What the task asks
Every line holding the string "electrons" is to be copied from the entries below.

=== Task material ===

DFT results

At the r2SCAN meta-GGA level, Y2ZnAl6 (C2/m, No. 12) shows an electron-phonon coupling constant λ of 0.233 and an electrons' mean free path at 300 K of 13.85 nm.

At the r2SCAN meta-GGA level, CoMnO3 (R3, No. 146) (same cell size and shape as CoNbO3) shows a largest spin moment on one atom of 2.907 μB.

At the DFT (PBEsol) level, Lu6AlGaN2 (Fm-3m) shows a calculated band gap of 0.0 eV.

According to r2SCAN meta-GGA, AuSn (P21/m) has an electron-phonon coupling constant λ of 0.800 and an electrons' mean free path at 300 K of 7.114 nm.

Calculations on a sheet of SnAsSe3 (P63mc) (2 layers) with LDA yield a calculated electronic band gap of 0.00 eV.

===
=== Task material ===

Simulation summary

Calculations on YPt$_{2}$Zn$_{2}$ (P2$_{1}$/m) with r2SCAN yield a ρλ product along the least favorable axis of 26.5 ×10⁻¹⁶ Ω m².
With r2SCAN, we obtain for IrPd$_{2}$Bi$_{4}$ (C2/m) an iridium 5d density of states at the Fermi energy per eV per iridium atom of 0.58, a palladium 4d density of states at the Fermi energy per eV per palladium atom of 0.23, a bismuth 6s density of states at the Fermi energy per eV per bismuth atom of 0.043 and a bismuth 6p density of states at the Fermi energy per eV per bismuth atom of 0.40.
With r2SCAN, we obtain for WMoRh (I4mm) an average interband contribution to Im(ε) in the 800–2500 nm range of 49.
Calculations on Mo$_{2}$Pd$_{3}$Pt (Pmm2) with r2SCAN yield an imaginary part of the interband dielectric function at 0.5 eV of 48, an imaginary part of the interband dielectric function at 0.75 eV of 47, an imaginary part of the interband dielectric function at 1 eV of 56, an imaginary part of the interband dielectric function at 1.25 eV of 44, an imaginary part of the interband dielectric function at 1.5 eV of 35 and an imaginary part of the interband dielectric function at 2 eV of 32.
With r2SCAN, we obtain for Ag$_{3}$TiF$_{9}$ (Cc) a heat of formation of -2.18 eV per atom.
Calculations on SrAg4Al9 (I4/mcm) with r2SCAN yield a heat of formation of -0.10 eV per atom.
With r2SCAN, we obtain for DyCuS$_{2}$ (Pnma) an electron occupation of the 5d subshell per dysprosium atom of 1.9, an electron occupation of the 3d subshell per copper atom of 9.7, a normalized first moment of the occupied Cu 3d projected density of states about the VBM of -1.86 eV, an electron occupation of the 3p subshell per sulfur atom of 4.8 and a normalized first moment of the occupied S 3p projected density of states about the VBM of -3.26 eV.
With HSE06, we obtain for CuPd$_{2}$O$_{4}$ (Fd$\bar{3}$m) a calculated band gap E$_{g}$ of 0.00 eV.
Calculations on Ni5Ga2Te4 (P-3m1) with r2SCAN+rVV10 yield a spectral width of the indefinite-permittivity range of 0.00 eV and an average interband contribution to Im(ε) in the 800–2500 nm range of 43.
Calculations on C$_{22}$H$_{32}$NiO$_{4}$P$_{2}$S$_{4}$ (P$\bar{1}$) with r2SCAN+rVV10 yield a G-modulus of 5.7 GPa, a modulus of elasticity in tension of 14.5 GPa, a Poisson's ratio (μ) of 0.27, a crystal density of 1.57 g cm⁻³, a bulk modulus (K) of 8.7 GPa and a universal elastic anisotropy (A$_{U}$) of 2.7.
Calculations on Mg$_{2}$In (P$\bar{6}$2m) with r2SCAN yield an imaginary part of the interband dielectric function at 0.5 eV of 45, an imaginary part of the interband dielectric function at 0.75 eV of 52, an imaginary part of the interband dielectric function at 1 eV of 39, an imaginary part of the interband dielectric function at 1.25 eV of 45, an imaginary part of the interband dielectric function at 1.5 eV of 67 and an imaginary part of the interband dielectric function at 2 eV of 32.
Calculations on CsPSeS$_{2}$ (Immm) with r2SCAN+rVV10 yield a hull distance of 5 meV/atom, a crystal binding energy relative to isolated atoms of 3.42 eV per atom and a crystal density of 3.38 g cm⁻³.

===

Written solution
At the r2SCAN meta-GGA level, Y2ZnAl6 (C2/m, No. 12) shows an electron-phonon coupling constant λ of 0.233 and an electrons' mean free path at 300 K of 13.85 nm.
According to r2SCAN meta-GGA, AuSn (P21/m) has an electron-phonon coupling constant λ of 0.800 and an electrons' mean free path at 300 K of 7.114 nm.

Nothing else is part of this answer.